Your assignment
Return every line from the one with "La2Cu2Ga & Immm & PBEsol & 58.69 \\" through the one with "BaSrZr2O6 (Cmcm) (+1.6%", inclusive, exactly as it appears below.

Listed entries
HSE06-D3(BJ)//r²SCAN+rVV10 predicts that the etch step (*O)3Si(CH3) + HF(g) + NH3(g) → (*O)3SiF + CH4(g) + NH3(g) (HF replacing CH3, with NH3 as the proton's relay) on amorphous SiO2 with 4.1 Si-CH3 per nm² (at the Si that starts bonded to O at 1.61, O at 1.64, O at 1.66 and C at 1.84 Å, whose 1.84 Å bond breaks, 1.45 nm² cell) (remark: not checked against measurements; one patch of a glass that a learned potential made; one site of one small amorphous model) has a co-adsorption energy of the two reactant molecules (negative if bound) of -1.15 eV.
rev-vdW-DF2//r²SCAN+rVV10 predicts that the etch step (*Si)2(*SiH)Si(OH) + HF(g) + HF(g) → (*Si)(*SiH)SiF(OH) + *SiH + HF(g) (HF breaking the Si-Si back bond, with a second HF as the proton's relay) on Si(100)-(2×1) with mixed OH/H termination, one OH and one H on every dimer, all OH on a common side of the row (1.18 nm² cell) (remark: not checked against measurements) has a co-adsorption energy of both molecules before reaction (negative if bound) of -1.41 eV, an energy of reaction between the separated reactants and the separated products of -0.86 eV, a reaction energy with products still adsorbed, relative to the separated reactants of -1.11 eV and an E_des(product) of 0.25 eV.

RPBE gives antifluorite dipotassium monoxide (space group Fm-3m, cubic) a calculated energy band gap of 1.66 eV.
Formula & Symmetry & Functional & min. optical phonon freq. at Γ (imag. as negative) [cm^-1] \\
\hline
Sr2Ag6In & P-3m1, no. 164 & PET-OMAD-S (machine-learned potential) & 62.44 \\
FrAsSe3 & P21 & PET-MAD-S 1.6 (machine-learned potential) & 31.66 \\
Cd2HgS2Te & Imm2, no. 44 & PBEsol & 29.04 \\
SrY2S3 & P-3m1, no. 164 & SevenNet-l3i5 (machine-learned potential) & 91.65 \\
Co2Ag2Cu & R3m, no. 160 & PBEsol & 56.80 \\
YZrAs & P4/nmm, no. 129 & PBEsol & 114.4 \\
TiRh2Al & I4/mmm, no. 139 & PET-MAD-S 1.6 (machine-learned potential) & 115.4 \\
Y8Zn2In & C2/m, no. 12 & PET-MAD-S 1.6 (machine-learned potential) & 55.65 \\
KLiTlSb & R3m, no. 160 & PET-OMAD-S (machine-learned potential) & 75.29 \\
MnFe2CoNi2 & P4mm, no. 99 & MEAM (force field) & 83.68 \\
Mo2RuTe4 & P-1, no. 2 & PET-OMAD-S (machine-learned potential) & 60.66 \\
Zr2MoGe6 & C222, no. 21 & PBEsol & 91.37 \\
La2Ir2Cu & Immm, no. 71 & PET-MAD-S 1.6 (machine-learned potential) & 66.30 \\
WMo3Se4Te4 & Cm & PET-OMat-S+D3(BJ) (machine-learned potential) & 64.82 \\
CsAgTeS3 & P21/c, no. 14 & MACE-MPA-0 (machine-learned potential) & 22.01 \\
Cd5SSe4 & I-4, no. 82 & Stillinger-Weber (force field) & 99.89 \\
SrAuP & Immm, no. 71 & PBEsol & 54.43 \\
CaAl2Te4 & P4/nbm & PBEsol & 51.08 \\
YClBr2 & C2/m & PET-OMat-S+D3(BJ) (machine-learned potential) & 40.62 \\
PbCdSn2Te4 & C2/m, no. 12 & PET-OMat-S (machine-learned potential) & 14.29 \\
V2CGe & R3m & SevenNet-l3i5 (machine-learned potential) & 97.51 \\
Zr4InSiC2 & P-6m2, no. 187 & PBEsol & 72.76 \\
Rh4CuAl5 & P4/mmm, no. 123 & SevenNet-0 (machine-learned potential) & 53.02 \\
FePd5 & Cmmm & MEAM (force field) & 105.7 \\
InAl4As3Sb2 & Cm, no. 8 & PET-OMat-S+D3(BJ) (machine-learned potential) & 43.96 \\
Pt5Ni4 & C2/m & MEAM (force field) & 74.73 \\
SrRhZn & P4/nmm, no. 129 & PET-OMAD-S (machine-learned potential) & 85.07 \\
MgHg2Te3 & Imm2, no. 44 & PET-MAD-S 1.6+D3(BJ) (machine-learned potential) & 19.87 \\
CsMgBi & P4/nmm & PET-MAD-S 1.6 (machine-learned potential) & 47.80 \\
La2Cu2Ga & Immm & PBEsol & 58.69 \\
Au4Ag7Sb & C2/m & PBEsol & 40.80 \\
V2AlN & P63/mmc, no. 194 & PBEsol & 105.2 \\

DFT-r2SCAN gives Fe2Pd (space group Cmcm, orthorhombic) a bulk modulus of 173 GPa. r²SCAN+U gives Zn2W3O8 (space group P63mc, hexagonal) a bulk modulus of 198 GPa.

BaSrZr2O6 (Cmcm) (+1.6% biaxial strain in the (001) plane, other dimensions held) was studied in HSE06@PBE, where its calculated bandgap energy equals 5.21 eV.

rhombohedral HfNbCSi (R3m) was studied in AM05, where its calculated bandgap energy equals 0.00 eV.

Simulation summary

1. C9H6CrO3 [P21/m], at 2 GPa: TASK average electron effective mass 2.87 m₀
2. monoclinic Tl2HgSnS4 [C2, #5]: TASK average electron effective mass 0.54 m₀
3. triclinic AlAsSSe3 [P1, #1]: TASK average electron effective mass 0.74 m₀
4. orthorhombic Y3GaO6 [Cmc2_1, #36], uniaxial strain ε = +1.6% along [100]: HSE06 average electron effective mass 0.46 m₀
5. PtS [P42/mmc], -1.5% biaxial strain in the (001) plane: rSCAN average electron effective mass 1.08 m₀
6. cubic NaScRuH6 [F-43m, #216]: PBEsol average electron effective mass 0.75 m₀
7. tetragonal Pb5S2SeTe2 [I4mm, #107], biaxially strained by +0.8% in the (110) plane: PBEsol average electron effective mass 0.69 m₀
8. monoclinic GePtS3Se [Pm, #6]: SCAN+rVV10 average electron effective mass 0.80 m₀
9. HfZrSeO5 [Pm], -1.5% uniaxial strain along [010], other dimensions held: rev-vdW-DF2 average electron effective mass 0.54 m₀
10. C10H4N2S2 [P-1], -1% biaxial strain in the (010) plane: rVV10 (remark: doubtful) average electron effective mass 1.97 m₀
11. orthorhombic AuS2I [C222_1, #20]: rev-vdW-DF2 average electron effective mass 0.58 m₀
12. monoclinic CsNa2TaSe3O [Cm, #8]: LAK average electron effective mass 1.33 m₀
13. rhombohedral NaAlAg2Cl6 [R3, #146], P = 6 GPa: LDA average electron effective mass 0.33 m₀
14. monoclinic Ge8Cd2SeS5Te4 [Cm, #8]: r2SCAN (remark: doubtful) average electron effective mass 0.28 m₀
15. rhombohedral RbNa2Li3P2 [R-3m, #166]: TASK (remark: doubtful) average electron effective mass 0.48 m₀
16. monoclinic C6F4Br2 [P2_1/c, #14], in the C6F4I2 lattice: optB88-vdW average electron effective mass 0.72 m₀
17. gamma-TeO2, shear strain of +2.25% between the [010] and [100] directions: TM average electron effective mass 0.73 m₀
18. tetragonal Ag3CuAl4Te8 [P-4, #81]: WC average electron effective mass 0.11 m₀
19. Ga2STe2 [Imm2], -0.75% biaxial strain in the (100) plane: HLE17 average electron effective mass 0.23 m₀
20. wolframite-type GaTaO4 [P2/c], +3% biaxial strain in the (001) plane, other dimensions held: SG4 average electron effective mass 0.91 m₀
21. rhombohedral CdGa4P4Se [R3m, #160]: PBEsol average electron effective mass 0.10 m₀
22. orthorhombic Al2NbVO8 [Pmma, #51], biaxially strained by +2.4% in the (001) plane: PBEsol (remark: doubtful) average electron effective mass 4.03 m₀
23. orthorhombic C13H16Ru [P2_12_12_1, #19]: HLE17 average electron effective mass 5.58 m₀
24. trigonal Cd2Mg4S3Se3 [P3m1, #156]: HSE06 average electron effective mass 0.21 m₀
25. rhombohedral Al4C3 [R-3m], +3.6% shear strain between [1-100] and [11-20]: rMGGAC (remark: doubtful) average electron effective mass 0.36 m₀
26. triclinic Cs2SnPbSe6 [P1, #1], biaxially strained by -1% in the (001) plane: HSE06 (remark: doubtful: it relaxed to a cell whose proportions differ from the given one's by over 8%) average electron effective mass 0.76 m₀
27. monoclinic C6H14Se5 [C2, #5], P = 3 GPa: rVV10 average electron effective mass 0.85 m₀
28. orthorhombic MnGeO2 [Cmc2_1, #36], biaxially strained by -2% in the (010) plane: r2SCAN+rVV10 average electron effective mass 0.82 m₀
29. GeS2 [P42/nmc], at 1 GPa: mTASK average electron effective mass 0.30 m₀
30. monoclinic YAlN2 [C2/m, #12]: PBEsol (remark: doubtful) average electron effective mass 0.35 m₀
31. cubic SiH4 [I-43m, #217], P = 1 GPa: r2SCAN average electron effective mass 0.82 m₀
32. monoclinic CuBS2 [P2_1, #4], uniaxial strain ε = +0.75% along [001]: r2SCAN average electron effective mass 0.89 m₀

Solution for this task
La2Cu2Ga & Immm & PBEsol & 58.69 \\
Au4Ag7Sb & C2/m & PBEsol & 40.80 \\
V2AlN & P63/mmc, no. 194 & PBEsol & 105.2 \\

DFT-r2SCAN gives Fe2Pd (space group Cmcm, orthorhombic) a bulk modulus of 173 GPa. r²SCAN+U gives Zn2W3O8 (space group P63mc, hexagonal) a bulk modulus of 198 GPa.

BaSrZr2O6 (Cmcm) (+1.6% biaxial strain in the (001) plane, other dimensions held) was studied in HSE06@PBE, where its calculated bandgap energy equals 5.21 eV.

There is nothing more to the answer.